[INSTRUCTIONS FOR THE TASK]: Your task is to transcribe the entries below exactly, from their first line down to the line containing "wurtzite Al0.83Sc0.17N with", and to stop there.
· · · ·
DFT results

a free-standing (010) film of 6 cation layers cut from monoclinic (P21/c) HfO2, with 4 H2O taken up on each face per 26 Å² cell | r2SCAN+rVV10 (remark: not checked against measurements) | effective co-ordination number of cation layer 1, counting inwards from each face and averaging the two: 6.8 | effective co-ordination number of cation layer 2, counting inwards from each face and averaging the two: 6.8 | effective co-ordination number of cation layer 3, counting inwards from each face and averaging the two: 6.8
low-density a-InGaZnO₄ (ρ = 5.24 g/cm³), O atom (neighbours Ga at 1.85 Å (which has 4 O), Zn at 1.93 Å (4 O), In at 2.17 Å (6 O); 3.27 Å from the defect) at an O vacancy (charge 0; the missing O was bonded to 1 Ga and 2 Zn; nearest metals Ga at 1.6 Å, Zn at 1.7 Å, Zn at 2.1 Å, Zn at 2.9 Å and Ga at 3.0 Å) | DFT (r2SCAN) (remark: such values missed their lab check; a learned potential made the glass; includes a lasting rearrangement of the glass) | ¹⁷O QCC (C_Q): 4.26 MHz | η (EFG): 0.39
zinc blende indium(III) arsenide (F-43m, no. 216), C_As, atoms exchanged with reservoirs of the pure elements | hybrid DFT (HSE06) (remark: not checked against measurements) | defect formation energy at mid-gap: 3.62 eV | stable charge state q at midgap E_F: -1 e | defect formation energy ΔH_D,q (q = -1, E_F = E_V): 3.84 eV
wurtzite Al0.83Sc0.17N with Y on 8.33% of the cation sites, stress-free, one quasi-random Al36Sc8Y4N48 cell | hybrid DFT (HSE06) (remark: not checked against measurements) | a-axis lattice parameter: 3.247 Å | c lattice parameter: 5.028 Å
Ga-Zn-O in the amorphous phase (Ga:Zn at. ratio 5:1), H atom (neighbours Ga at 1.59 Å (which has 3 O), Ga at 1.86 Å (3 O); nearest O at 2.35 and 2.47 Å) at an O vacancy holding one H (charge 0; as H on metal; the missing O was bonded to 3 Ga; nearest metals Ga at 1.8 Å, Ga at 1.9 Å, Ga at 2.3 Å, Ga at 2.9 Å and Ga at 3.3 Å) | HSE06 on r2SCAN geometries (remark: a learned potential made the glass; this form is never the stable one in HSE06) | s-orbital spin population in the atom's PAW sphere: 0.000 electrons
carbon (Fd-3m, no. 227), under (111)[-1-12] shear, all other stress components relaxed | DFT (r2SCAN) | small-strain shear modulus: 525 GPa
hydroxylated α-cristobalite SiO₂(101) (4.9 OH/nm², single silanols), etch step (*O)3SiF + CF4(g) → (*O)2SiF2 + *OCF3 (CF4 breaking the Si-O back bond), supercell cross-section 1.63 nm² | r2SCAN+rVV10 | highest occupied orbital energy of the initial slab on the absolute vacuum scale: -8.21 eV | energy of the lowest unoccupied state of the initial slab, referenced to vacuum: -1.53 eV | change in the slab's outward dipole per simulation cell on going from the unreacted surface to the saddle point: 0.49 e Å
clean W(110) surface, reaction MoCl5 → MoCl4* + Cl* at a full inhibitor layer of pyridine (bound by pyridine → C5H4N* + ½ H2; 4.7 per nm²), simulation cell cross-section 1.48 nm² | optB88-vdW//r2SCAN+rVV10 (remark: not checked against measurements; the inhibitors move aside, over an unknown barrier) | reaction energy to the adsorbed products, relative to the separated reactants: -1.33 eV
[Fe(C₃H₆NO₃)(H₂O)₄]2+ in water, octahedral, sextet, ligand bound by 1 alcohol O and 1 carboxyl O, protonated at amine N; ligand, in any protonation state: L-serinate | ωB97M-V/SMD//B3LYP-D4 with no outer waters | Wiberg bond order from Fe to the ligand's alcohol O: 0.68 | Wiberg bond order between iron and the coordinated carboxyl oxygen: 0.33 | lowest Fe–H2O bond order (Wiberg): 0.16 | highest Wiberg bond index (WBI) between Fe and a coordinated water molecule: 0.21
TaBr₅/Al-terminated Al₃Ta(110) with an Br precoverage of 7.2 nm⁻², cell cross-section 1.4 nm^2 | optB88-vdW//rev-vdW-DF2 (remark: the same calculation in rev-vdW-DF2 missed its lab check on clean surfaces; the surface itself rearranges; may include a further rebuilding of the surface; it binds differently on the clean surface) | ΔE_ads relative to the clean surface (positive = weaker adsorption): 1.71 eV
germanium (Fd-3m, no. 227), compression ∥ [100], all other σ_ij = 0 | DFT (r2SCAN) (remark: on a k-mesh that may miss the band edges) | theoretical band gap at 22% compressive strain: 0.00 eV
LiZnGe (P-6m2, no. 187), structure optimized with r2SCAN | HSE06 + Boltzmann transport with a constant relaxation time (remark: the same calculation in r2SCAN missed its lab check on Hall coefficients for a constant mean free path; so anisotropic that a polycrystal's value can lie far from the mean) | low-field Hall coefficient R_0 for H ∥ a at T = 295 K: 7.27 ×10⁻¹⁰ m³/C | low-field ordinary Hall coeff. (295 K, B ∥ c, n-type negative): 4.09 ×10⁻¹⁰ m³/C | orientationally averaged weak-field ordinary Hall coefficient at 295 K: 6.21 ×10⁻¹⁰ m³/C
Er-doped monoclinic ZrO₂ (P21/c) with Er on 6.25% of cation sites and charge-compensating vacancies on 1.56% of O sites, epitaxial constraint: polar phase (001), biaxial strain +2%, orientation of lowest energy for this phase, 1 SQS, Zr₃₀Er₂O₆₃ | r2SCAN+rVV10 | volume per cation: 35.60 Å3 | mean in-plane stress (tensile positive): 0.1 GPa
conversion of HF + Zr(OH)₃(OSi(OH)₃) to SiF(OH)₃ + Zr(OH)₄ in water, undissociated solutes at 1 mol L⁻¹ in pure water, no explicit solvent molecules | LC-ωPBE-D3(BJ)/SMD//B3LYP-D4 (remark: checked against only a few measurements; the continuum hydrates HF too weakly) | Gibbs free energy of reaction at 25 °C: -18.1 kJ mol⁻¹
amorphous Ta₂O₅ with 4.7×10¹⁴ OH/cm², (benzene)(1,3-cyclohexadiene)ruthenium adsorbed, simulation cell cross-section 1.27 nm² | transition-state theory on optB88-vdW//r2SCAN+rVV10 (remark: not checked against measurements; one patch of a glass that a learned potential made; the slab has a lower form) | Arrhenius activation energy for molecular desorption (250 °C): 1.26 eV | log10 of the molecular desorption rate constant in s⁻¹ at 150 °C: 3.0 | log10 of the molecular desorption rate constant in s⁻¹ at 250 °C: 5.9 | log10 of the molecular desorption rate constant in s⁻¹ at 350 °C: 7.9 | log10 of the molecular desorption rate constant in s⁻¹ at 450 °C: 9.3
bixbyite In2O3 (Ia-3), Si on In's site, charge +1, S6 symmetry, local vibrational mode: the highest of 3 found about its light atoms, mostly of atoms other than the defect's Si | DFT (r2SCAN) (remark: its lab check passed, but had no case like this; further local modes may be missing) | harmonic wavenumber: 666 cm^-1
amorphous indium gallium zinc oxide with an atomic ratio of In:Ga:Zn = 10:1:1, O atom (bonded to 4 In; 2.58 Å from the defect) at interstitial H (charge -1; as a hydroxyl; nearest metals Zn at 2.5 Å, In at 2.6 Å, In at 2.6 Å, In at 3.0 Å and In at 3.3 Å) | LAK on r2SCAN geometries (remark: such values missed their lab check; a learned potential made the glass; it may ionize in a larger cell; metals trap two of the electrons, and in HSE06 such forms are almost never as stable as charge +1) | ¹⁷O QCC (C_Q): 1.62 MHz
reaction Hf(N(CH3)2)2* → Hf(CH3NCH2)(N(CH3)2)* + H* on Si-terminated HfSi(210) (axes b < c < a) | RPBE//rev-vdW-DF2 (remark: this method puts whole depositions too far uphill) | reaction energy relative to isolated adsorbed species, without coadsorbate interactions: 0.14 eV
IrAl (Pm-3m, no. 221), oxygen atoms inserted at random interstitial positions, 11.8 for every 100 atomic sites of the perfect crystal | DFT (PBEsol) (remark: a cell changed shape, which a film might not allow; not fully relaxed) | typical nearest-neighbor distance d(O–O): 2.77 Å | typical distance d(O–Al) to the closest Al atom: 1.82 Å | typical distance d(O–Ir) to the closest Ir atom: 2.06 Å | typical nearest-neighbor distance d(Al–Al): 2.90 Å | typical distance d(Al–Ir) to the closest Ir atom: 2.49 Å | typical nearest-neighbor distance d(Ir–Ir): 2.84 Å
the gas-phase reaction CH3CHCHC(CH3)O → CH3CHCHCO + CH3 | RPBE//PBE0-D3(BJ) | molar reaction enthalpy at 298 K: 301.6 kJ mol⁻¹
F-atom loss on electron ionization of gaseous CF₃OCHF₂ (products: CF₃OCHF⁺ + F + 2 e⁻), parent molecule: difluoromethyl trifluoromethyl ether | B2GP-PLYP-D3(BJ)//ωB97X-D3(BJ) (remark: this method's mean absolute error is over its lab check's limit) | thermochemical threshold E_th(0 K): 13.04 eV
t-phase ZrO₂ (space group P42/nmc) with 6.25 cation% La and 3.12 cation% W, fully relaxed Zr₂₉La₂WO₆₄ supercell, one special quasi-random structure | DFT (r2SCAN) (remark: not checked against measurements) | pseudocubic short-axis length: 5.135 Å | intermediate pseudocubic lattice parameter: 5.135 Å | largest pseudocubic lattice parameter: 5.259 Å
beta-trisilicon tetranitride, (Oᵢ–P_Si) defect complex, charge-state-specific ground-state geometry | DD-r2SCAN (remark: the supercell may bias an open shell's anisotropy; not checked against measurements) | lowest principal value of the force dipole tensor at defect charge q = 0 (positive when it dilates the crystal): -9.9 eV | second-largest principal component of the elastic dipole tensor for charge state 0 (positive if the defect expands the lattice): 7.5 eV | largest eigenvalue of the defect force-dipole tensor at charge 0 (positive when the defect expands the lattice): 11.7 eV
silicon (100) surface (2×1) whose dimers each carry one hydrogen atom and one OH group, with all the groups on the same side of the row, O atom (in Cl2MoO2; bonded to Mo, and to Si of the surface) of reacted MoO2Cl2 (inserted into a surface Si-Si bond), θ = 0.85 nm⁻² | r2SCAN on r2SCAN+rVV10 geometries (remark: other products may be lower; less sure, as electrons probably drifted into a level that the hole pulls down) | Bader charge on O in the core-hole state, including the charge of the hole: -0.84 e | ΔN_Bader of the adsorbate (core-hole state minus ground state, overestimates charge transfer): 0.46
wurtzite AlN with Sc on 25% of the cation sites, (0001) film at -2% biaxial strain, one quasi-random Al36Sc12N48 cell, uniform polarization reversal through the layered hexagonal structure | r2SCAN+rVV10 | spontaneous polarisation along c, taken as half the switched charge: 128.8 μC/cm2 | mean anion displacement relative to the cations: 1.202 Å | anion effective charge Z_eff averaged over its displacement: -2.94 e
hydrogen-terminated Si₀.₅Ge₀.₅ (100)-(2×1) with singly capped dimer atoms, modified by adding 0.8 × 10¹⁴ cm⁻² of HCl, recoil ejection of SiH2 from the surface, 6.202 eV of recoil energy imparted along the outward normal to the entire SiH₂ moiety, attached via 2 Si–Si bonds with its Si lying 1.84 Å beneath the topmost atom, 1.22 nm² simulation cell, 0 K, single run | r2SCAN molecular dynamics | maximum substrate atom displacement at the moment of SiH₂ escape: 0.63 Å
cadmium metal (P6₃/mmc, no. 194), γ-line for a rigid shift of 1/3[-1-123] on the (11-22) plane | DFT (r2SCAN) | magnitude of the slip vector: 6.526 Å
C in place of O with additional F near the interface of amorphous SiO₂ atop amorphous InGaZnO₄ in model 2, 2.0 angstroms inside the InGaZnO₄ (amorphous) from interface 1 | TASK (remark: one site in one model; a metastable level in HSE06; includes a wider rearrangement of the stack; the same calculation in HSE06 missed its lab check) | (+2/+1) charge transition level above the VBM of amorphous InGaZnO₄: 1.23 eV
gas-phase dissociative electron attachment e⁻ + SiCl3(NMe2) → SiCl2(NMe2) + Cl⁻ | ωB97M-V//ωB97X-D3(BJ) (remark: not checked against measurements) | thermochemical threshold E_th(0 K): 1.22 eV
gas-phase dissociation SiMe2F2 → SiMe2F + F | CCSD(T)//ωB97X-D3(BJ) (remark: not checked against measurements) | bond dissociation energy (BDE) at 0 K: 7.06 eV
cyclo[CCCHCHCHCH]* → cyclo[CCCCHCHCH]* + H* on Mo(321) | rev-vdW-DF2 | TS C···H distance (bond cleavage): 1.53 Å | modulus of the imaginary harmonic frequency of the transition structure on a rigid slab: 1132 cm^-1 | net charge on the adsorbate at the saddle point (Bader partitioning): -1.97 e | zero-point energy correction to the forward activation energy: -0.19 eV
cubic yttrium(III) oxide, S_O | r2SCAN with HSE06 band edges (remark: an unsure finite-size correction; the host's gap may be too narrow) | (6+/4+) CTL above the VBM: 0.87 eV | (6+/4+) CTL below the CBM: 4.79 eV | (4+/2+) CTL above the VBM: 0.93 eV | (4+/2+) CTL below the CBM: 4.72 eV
· · · ·
[OUTPUT OF THE TASK]:
DFT results

a free-standing (010) film of 6 cation layers cut from monoclinic (P21/c) HfO2, with 4 H2O taken up on each face per 26 Å² cell | r2SCAN+rVV10 (remark: not checked against measurements) | effective co-ordination number of cation layer 1, counting inwards from each face and averaging the two: 6.8 | effective co-ordination number of cation layer 2, counting inwards from each face and averaging the two: 6.8 | effective co-ordination number of cation layer 3, counting inwards from each face and averaging the two: 6.8
low-density a-InGaZnO₄ (ρ = 5.24 g/cm³), O atom (neighbours Ga at 1.85 Å (which has 4 O), Zn at 1.93 Å (4 O), In at 2.17 Å (6 O); 3.27 Å from the defect) at an O vacancy (charge 0; the missing O was bonded to 1 Ga and 2 Zn; nearest metals Ga at 1.6 Å, Zn at 1.7 Å, Zn at 2.1 Å, Zn at 2.9 Å and Ga at 3.0 Å) | DFT (r2SCAN) (remark: such values missed their lab check; a learned potential made the glass; includes a lasting rearrangement of the glass) | ¹⁷O QCC (C_Q): 4.26 MHz | η (EFG): 0.39
zinc blende indium(III) arsenide (F-43m, no. 216), C_As, atoms exchanged with reservoirs of the pure elements | hybrid DFT (HSE06) (remark: not checked against measurements) | defect formation energy at mid-gap: 3.62 eV | stable charge state q at midgap E_F: -1 e | defect formation energy ΔH_D,q (q = -1, E_F = E_V): 3.84 eV
wurtzite Al0.83Sc0.17N with Y on 8.33% of the cation sites, stress-free, one quasi-random Al36Sc8Y4N48 cell | hybrid DFT (HSE06) (remark: not checked against measurements) | a-axis lattice parameter: 3.247 Å | c lattice parameter: 5.028 Å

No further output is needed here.